Action item:
Only the lines below starting at the one that contains "HgO & Ibca, No. 73 & r2SCAN+D4 & - & 0.00 \\" and ending at the one that contains "Na2CrF4 & P21/c" are to be reproduced, exactly and with both ends kept.

==== Records for this task

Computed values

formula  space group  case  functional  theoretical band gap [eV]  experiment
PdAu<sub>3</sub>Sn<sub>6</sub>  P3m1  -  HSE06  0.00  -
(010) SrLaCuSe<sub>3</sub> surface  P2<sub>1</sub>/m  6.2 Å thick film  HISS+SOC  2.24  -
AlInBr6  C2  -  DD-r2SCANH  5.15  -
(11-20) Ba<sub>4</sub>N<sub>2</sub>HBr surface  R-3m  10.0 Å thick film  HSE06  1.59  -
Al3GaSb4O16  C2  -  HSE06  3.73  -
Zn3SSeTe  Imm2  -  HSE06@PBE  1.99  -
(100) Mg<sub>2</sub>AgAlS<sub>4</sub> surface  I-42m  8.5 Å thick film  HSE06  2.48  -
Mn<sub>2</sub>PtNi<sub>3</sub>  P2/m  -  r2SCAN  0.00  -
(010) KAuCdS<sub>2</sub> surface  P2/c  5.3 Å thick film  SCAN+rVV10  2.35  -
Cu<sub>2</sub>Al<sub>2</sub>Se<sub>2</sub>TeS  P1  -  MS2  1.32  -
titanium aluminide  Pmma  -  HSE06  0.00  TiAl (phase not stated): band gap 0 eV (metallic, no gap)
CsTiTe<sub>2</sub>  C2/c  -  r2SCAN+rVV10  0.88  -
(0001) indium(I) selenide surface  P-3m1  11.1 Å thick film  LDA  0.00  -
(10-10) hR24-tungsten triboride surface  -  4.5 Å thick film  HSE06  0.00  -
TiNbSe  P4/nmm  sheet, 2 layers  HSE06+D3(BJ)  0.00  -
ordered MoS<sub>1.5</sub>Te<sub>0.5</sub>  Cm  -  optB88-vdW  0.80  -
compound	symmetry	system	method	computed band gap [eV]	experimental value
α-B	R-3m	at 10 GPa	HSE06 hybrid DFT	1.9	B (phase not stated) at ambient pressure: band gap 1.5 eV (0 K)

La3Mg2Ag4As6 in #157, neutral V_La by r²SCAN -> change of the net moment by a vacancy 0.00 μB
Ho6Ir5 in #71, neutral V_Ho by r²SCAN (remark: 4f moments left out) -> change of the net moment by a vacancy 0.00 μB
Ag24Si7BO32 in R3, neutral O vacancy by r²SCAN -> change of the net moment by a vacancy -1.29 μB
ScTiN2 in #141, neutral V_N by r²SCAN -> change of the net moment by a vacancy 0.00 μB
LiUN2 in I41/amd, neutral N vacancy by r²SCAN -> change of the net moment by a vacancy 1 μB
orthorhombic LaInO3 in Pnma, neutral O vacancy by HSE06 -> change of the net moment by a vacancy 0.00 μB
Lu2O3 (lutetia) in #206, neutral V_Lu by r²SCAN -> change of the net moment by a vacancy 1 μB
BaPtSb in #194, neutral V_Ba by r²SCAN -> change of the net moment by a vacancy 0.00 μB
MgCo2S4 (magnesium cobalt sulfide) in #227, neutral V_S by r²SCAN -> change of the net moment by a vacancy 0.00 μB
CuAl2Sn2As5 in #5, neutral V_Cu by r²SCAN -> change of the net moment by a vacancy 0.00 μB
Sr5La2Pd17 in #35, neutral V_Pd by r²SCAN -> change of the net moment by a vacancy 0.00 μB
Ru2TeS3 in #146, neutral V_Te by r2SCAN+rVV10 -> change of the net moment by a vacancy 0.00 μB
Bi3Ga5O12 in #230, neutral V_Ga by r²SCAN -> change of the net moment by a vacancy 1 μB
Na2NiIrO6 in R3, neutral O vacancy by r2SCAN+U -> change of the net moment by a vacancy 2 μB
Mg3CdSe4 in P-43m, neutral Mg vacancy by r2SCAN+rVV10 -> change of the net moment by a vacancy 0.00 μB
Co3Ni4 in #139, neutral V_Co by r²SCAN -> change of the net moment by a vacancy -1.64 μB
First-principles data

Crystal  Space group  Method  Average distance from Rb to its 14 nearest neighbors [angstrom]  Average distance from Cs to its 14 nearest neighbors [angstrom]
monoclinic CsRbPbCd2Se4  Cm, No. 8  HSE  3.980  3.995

========
==== Records for this task

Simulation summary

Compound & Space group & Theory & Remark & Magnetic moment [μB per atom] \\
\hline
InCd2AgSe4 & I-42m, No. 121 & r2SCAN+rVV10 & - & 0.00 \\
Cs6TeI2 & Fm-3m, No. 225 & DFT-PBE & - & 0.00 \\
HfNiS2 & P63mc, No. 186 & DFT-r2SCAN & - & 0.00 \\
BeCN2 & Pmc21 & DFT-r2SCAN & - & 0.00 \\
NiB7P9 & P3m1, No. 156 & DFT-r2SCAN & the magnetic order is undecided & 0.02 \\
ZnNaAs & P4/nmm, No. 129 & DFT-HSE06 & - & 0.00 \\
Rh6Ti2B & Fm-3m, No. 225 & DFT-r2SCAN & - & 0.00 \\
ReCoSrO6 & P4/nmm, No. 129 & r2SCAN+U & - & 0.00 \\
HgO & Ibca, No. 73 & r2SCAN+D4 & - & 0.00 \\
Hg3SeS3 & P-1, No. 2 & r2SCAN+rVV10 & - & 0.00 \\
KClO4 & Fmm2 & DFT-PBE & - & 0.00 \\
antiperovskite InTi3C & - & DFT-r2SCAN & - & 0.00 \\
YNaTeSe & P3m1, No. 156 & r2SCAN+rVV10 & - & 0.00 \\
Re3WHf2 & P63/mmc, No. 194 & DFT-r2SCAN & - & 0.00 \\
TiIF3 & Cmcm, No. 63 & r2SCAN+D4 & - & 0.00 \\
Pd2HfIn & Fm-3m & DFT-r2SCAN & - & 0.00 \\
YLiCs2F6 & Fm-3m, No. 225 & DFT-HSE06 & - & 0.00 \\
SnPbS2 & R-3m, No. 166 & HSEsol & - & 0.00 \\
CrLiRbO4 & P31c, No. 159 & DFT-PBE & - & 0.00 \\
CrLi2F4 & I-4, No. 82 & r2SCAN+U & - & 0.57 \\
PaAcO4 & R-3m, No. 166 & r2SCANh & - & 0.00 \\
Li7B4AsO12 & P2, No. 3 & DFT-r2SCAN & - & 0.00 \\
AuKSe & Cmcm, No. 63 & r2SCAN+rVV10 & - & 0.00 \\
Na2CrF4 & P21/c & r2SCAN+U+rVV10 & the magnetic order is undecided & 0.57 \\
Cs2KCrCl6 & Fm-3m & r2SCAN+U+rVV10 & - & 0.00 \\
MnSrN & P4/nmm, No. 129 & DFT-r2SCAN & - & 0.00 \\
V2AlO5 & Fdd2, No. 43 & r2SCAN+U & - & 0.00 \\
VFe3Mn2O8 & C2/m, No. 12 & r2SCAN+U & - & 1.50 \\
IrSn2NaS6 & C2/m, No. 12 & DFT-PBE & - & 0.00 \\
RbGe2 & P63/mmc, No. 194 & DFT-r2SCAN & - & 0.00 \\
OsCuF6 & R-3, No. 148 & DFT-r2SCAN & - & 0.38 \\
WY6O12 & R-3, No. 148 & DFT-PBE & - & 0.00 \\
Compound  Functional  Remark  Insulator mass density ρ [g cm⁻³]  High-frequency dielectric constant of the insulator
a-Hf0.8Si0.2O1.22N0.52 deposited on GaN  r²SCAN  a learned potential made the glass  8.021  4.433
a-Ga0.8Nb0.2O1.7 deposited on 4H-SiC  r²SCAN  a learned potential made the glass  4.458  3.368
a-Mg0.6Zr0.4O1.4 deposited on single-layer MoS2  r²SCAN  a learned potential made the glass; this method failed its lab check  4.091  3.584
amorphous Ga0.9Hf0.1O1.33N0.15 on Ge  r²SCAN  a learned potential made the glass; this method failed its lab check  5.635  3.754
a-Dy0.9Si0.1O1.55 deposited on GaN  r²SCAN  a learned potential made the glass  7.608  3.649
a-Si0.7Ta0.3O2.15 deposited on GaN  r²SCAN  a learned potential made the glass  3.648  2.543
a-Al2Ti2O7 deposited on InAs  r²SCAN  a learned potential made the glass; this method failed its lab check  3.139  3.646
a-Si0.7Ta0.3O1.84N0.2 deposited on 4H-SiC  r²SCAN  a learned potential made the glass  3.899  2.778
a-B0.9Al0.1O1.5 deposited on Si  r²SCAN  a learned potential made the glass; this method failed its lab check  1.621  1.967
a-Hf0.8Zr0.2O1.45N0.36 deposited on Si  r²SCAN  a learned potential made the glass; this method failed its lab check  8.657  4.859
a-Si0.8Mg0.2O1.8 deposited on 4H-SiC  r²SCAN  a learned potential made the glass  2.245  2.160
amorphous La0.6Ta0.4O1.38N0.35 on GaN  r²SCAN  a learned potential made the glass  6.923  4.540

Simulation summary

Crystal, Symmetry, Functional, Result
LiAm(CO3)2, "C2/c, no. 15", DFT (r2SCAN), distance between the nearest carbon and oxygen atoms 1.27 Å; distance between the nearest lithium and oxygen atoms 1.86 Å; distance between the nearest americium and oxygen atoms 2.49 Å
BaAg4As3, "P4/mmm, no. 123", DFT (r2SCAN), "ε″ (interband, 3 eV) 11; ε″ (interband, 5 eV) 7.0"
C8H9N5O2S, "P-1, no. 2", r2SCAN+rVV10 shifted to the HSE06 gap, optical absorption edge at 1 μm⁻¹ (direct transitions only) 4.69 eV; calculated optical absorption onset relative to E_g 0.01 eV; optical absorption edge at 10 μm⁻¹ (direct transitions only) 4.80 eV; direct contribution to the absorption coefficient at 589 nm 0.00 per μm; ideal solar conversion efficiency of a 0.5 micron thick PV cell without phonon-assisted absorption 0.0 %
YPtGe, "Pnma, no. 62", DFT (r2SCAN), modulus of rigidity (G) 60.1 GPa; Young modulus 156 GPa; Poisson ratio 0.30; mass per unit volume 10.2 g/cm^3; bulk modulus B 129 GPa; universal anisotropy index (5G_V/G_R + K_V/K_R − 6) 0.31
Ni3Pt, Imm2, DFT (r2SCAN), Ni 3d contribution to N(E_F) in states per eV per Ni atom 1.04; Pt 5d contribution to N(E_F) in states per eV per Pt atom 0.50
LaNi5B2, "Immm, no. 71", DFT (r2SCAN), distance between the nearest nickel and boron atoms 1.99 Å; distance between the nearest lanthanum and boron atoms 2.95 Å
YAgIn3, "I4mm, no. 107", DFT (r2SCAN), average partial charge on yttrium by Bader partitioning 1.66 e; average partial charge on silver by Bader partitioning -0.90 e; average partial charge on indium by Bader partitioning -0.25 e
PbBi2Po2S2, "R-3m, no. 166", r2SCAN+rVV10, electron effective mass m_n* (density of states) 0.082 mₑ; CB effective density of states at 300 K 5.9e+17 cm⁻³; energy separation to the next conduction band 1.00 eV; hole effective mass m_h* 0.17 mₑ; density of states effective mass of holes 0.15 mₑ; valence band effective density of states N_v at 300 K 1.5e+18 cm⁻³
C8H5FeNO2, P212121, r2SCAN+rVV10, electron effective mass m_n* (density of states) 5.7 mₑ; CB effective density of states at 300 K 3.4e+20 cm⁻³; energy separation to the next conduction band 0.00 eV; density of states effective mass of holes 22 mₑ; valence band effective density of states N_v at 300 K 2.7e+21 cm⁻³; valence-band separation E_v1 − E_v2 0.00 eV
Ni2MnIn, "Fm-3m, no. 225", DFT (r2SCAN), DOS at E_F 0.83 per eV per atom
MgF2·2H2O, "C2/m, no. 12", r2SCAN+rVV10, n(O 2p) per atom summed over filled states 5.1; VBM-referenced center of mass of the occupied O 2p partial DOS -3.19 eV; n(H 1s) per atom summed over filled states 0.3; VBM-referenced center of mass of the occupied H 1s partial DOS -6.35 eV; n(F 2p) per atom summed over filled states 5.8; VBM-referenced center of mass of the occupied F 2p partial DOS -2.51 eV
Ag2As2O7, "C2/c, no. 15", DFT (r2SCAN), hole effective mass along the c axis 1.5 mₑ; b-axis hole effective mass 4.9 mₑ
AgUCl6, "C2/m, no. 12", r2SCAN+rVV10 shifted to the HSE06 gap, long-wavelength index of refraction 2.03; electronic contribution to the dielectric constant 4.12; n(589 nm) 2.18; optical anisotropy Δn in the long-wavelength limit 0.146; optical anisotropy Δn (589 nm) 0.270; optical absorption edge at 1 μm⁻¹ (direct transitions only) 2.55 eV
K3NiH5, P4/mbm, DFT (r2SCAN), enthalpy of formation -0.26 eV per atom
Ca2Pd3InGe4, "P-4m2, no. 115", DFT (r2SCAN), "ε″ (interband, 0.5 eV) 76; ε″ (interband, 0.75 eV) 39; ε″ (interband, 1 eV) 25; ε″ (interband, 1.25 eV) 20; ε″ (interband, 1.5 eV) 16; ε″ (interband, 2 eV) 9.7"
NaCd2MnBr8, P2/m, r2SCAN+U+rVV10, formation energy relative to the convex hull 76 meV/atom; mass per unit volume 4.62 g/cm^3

========

Result of this exercise:
HgO & Ibca, No. 73 & r2SCAN+D4 & - & 0.00 \\
Hg3SeS3 & P-1, No. 2 & r2SCAN+rVV10 & - & 0.00 \\
KClO4 & Fmm2 & DFT-PBE & - & 0.00 \\
antiperovskite InTi3C & - & DFT-r2SCAN & - & 0.00 \\
YNaTeSe & P3m1, No. 156 & r2SCAN+rVV10 & - & 0.00 \\
Re3WHf2 & P63/mmc, No. 194 & DFT-r2SCAN & - & 0.00 \\
TiIF3 & Cmcm, No. 63 & r2SCAN+D4 & - & 0.00 \\
Pd2HfIn & Fm-3m & DFT-r2SCAN & - & 0.00 \\
YLiCs2F6 & Fm-3m, No. 225 & DFT-HSE06 & - & 0.00 \\
SnPbS2 & R-3m, No. 166 & HSEsol & - & 0.00 \\
CrLiRbO4 & P31c, No. 159 & DFT-PBE & - & 0.00 \\
CrLi2F4 & I-4, No. 82 & r2SCAN+U & - & 0.57 \\
PaAcO4 & R-3m, No. 166 & r2SCANh & - & 0.00 \\
Li7B4AsO12 & P2, No. 3 & DFT-r2SCAN & - & 0.00 \\
AuKSe & Cmcm, No. 63 & r2SCAN+rVV10 & - & 0.00 \\
Na2CrF4 & P21/c & r2SCAN+U+rVV10 & the magnetic order is undecided & 0.57 \\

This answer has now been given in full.